### Exercise
Each entry needs to be copied exactly, with nothing left out.
______________________________
Crystal	Case	Theory	Remark	Result
organosilicate glass (SiCOH) with CH3/Si = 1/3 (Si30C10O55H30 model)	reaction Si-O + H2 → Si-H + H-O of one molecule with one Si-O bond, at one 1.6 Å bond picked as typical, with the attacked Si bonded to 4 O, and the leaving O to 2 Si at an angle of 164° to the bond, with the molecule beside it, before it reacts	r2SCAN+rVV10	the glass is a bond-switching model	separation between the Si under attack and the departing O 1.60 Å; distance from the molecule-derived attacking H to the attacked Si site 4.08 Å; H–H separation between the attacking and transferring atoms of the molecule 0.74 Å; d(O_leaving–H_transferred) 4.10 Å
SiO2 (amorphous)	reaction Si-O + H2S → Si-SH + H-O of one molecule with one Si-O bond, at one 1.62 Å bond picked as typical, with the attacked Si bonded to 4 O, and the leaving O to 2 Si at an angle of 142° to the bond, with the molecule beside it, before it reacts	r2SCAN+rVV10	a learned potential made the glass	separation between the Si under attack and the departing O 1.62 Å; distance between the attacked Si and the S of the molecule 3.94 Å; interatomic distance between the reacting molecule's S and the migrating H 1.34 Å; d(O_leaving–H_transferred) 3.71 Å
OSG (SiCOH) with one methyl group per Si atom (modeled as Si22C22O33H66)	reaction Si-O + NH3 → Si-NH2 + H-O of one molecule with one Si-O bond, at one 1.63 Å bond picked as typical, with the attacked Si bonded to 3 O and 1 C, and the leaving O to 2 Si at an angle of 148° to the bond, with the molecule beside it, before it reacts	r2SCAN+rVV10	the glass is a bond-switching model	separation between the Si under attack and the departing O 1.63 Å; distance between the attacked Si and the N of the molecule 3.13 Å; interatomic distance between the reacting molecule's N and the migrating H 1.02 Å; d(O_leaving–H_transferred) 2.82 Å
Si32C16O48H32 supercell representing OSG (SiCOH) with one CH2 bridge per three oxygen bridges	reaction Si-O + HCl → Si-Cl + H-O of one molecule with one Si-O bond, at one 1.63 Å bond picked for a low transition state, with the attacked Si bonded to 2 O and 2 C, and the leaving O to 2 Si at an angle of 134° to the bond, with the molecule beside it, before it reacts	r2SCAN+rVV10	the glass is a bond-switching model	separation between the Si under attack and the departing O 1.63 Å; distance between the attacked Si and the Cl of the molecule 5.24 Å; interatomic distance between the reacting molecule's Cl and the migrating H 1.30 Å; d(O_leaving–H_transferred) 4.05 Å
OSG (SiCOH) with two methyl groups per three Si atoms (modeled as Si27C18O45H54)	reaction Si-O + HF → Si-F + H-O of one molecule with one Si-O bond, at one 1.64 Å bond picked for a low product, with the attacked Si bonded to 3 O and 1 C, and the leaving O to 2 Si at an angle of 134° to the bond, in the product	r2SCAN+rVV10	the glass is a bond-switching model	separation between the Si under attack and the departing O 3.52 Å; distance between the attacked Si and the F of the molecule 1.62 Å; interatomic distance between the reacting molecule's F and the migrating H 1.94 Å; d(O_leaving–H_transferred) 0.97 Å
Al2SiO5 (amorphous)	reaction Si-O + H2O → Si-OH + H-O of one molecule with one Si-O bond, at one 1.57 Å bond picked for a low transition state, with the attacked Si bonded to 4 O, and the leaving O to 1 Si and 1 Al at an angle of 147° to the bond, in the product	r2SCAN+rVV10	a learned potential made the glass; other bonds change too; the attacked bond doesn't fully break	separation between the Si under attack and the departing O 1.69 Å; distance between the attacked Si and the O of the molecule 1.90 Å; interatomic distance between the reacting molecule's O and the migrating H 2.67 Å; d(O_leaving–H_transferred) 1.01 Å
hydrogen-free a-SiOC containing 9 at.% carbon (Si42C10O64 cell)	reaction Si-O + H2 → Si-H + H-O of one molecule with one Si-O bond, at one 1.61 Å bond picked as typical, with the attacked Si bonded to 4 O, and the leaving O to 2 Si at an angle of 129° to the bond, with the molecule beside it, before it reacts	r2SCAN+rVV10	the glass is a bond-switching model	separation between the Si under attack and the departing O 1.61 Å; distance from the molecule-derived attacking H to the attacked Si site 4.07 Å; H–H separation between the attacking and transferring atoms of the molecule 0.74 Å; d(O_leaving–H_transferred) 3.53 Å
phosphorus-doped oxide (PSG) with 1 P per 8 Si (Si32P4O74 cell)	reaction Si-O + H2 → Si-H + H-O of one molecule with one Si-O bond, at one 1.62 Å bond picked as typical, with the attacked Si bonded to 4 O, and the leaving O to 2 Si at an angle of 148° to the bond, with the molecule beside it, before it reacts	r2SCAN+rVV10	the glass is a bond-switching model	separation between the Si under attack and the departing O 1.62 Å; distance from the molecule-derived attacking H to the attacked Si site 2.88 Å; H–H separation between the attacking and transferring atoms of the molecule 0.74 Å; d(O_leaving–H_transferred) 2.73 Å
SiOCN (amorphous, 11 at% H, model formula Si40O40N18C10H14)	reaction Si-O + H2O → Si-OH + H-O of one molecule with one Si-O bond, at one 1.66 Å bond picked as typical, with the attacked Si bonded to 2 O, 1 N and 1 C, and the leaving O to 2 Si at an angle of 120° to the bond, with the molecule beside it, before it reacts	r2SCAN+rVV10	the glass is a bond-switching model	separation between the Si under attack and the departing O 1.66 Å; distance between the attacked Si and the O of the molecule 4.16 Å; interatomic distance between the reacting molecule's O and the migrating H 0.97 Å; d(O_leaving–H_transferred) 4.04 Å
______________________________
### Your response
Crystal	Case	Theory	Remark	Result
organosilicate glass (SiCOH) with CH3/Si = 1/3 (Si30C10O55H30 model)	reaction Si-O + H2 → Si-H + H-O of one molecule with one Si-O bond, at one 1.6 Å bond picked as typical, with the attacked Si bonded to 4 O, and the leaving O to 2 Si at an angle of 164° to the bond, with the molecule beside it, before it reacts	r2SCAN+rVV10	the glass is a bond-switching model	separation between the Si under attack and the departing O 1.60 Å; distance from the molecule-derived attacking H to the attacked Si site 4.08 Å; H–H separation between the attacking and transferring atoms of the molecule 0.74 Å; d(O_leaving–H_transferred) 4.10 Å
SiO2 (amorphous)	reaction Si-O + H2S → Si-SH + H-O of one molecule with one Si-O bond, at one 1.62 Å bond picked as typical, with the attacked Si bonded to 4 O, and the leaving O to 2 Si at an angle of 142° to the bond, with the molecule beside it, before it reacts	r2SCAN+rVV10	a learned potential made the glass	separation between the Si under attack and the departing O 1.62 Å; distance between the attacked Si and the S of the molecule 3.94 Å; interatomic distance between the reacting molecule's S and the migrating H 1.34 Å; d(O_leaving–H_transferred) 3.71 Å
OSG (SiCOH) with one methyl group per Si atom (modeled as Si22C22O33H66)	reaction Si-O + NH3 → Si-NH2 + H-O of one molecule with one Si-O bond, at one 1.63 Å bond picked as typical, with the attacked Si bonded to 3 O and 1 C, and the leaving O to 2 Si at an angle of 148° to the bond, with the molecule beside it, before it reacts	r2SCAN+rVV10	the glass is a bond-switching model	separation between the Si under attack and the departing O 1.63 Å; distance between the attacked Si and the N of the molecule 3.13 Å; interatomic distance between the reacting molecule's N and the migrating H 1.02 Å; d(O_leaving–H_transferred) 2.82 Å
Si32C16O48H32 supercell representing OSG (SiCOH) with one CH2 bridge per three oxygen bridges	reaction Si-O + HCl → Si-Cl + H-O of one molecule with one Si-O bond, at one 1.63 Å bond picked for a low transition state, with the attacked Si bonded to 2 O and 2 C, and the leaving O to 2 Si at an angle of 134° to the bond, with the molecule beside it, before it reacts	r2SCAN+rVV10	the glass is a bond-switching model	separation between the Si under attack and the departing O 1.63 Å; distance between the attacked Si and the Cl of the molecule 5.24 Å; interatomic distance between the reacting molecule's Cl and the migrating H 1.30 Å; d(O_leaving–H_transferred) 4.05 Å
OSG (SiCOH) with two methyl groups per three Si atoms (modeled as Si27C18O45H54)	reaction Si-O + HF → Si-F + H-O of one molecule with one Si-O bond, at one 1.64 Å bond picked for a low product, with the attacked Si bonded to 3 O and 1 C, and the leaving O to 2 Si at an angle of 134° to the bond, in the product	r2SCAN+rVV10	the glass is a bond-switching model	separation between the Si under attack and the departing O 3.52 Å; distance between the attacked Si and the F of the molecule 1.62 Å; interatomic distance between the reacting molecule's F and the migrating H 1.94 Å; d(O_leaving–H_transferred) 0.97 Å
Al2SiO5 (amorphous)	reaction Si-O + H2O → Si-OH + H-O of one molecule with one Si-O bond, at one 1.57 Å bond picked for a low transition state, with the attacked Si bonded to 4 O, and the leaving O to 1 Si and 1 Al at an angle of 147° to the bond, in the product	r2SCAN+rVV10	a learned potential made the glass; other bonds change too; the attacked bond doesn't fully break	separation between the Si under attack and the departing O 1.69 Å; distance between the attacked Si and the O of the molecule 1.90 Å; interatomic distance between the reacting molecule's O and the migrating H 2.67 Å; d(O_leaving–H_transferred) 1.01 Å
hydrogen-free a-SiOC containing 9 at.% carbon (Si42C10O64 cell)	reaction Si-O + H2 → Si-H + H-O of one molecule with one Si-O bond, at one 1.61 Å bond picked as typical, with the attacked Si bonded to 4 O, and the leaving O to 2 Si at an angle of 129° to the bond, with the molecule beside it, before it reacts	r2SCAN+rVV10	the glass is a bond-switching model	separation between the Si under attack and the departing O 1.61 Å; distance from the molecule-derived attacking H to the attacked Si site 4.07 Å; H–H separation between the attacking and transferring atoms of the molecule 0.74 Å; d(O_leaving–H_transferred) 3.53 Å
phosphorus-doped oxide (PSG) with 1 P per 8 Si (Si32P4O74 cell)	reaction Si-O + H2 → Si-H + H-O of one molecule with one Si-O bond, at one 1.62 Å bond picked as typical, with the attacked Si bonded to 4 O, and the leaving O to 2 Si at an angle of 148° to the bond, with the molecule beside it, before it reacts	r2SCAN+rVV10	the glass is a bond-switching model	separation between the Si under attack and the departing O 1.62 Å; distance from the molecule-derived attacking H to the attacked Si site 2.88 Å; H–H separation between the attacking and transferring atoms of the molecule 0.74 Å; d(O_leaving–H_transferred) 2.73 Å
SiOCN (amorphous, 11 at% H, model formula Si40O40N18C10H14)	reaction Si-O + H2O → Si-OH + H-O of one molecule with one Si-O bond, at one 1.66 Å bond picked as typical, with the attacked Si bonded to 2 O, 1 N and 1 C, and the leaving O to 2 Si at an angle of 120° to the bond, with the molecule beside it, before it reacts	r2SCAN+rVV10	the glass is a bond-switching model	separation between the Si under attack and the departing O 1.66 Å; distance between the attacked Si and the O of the molecule 4.16 Å; interatomic distance between the reacting molecule's O and the migrating H 0.97 Å; d(O_leaving–H_transferred) 4.04 Å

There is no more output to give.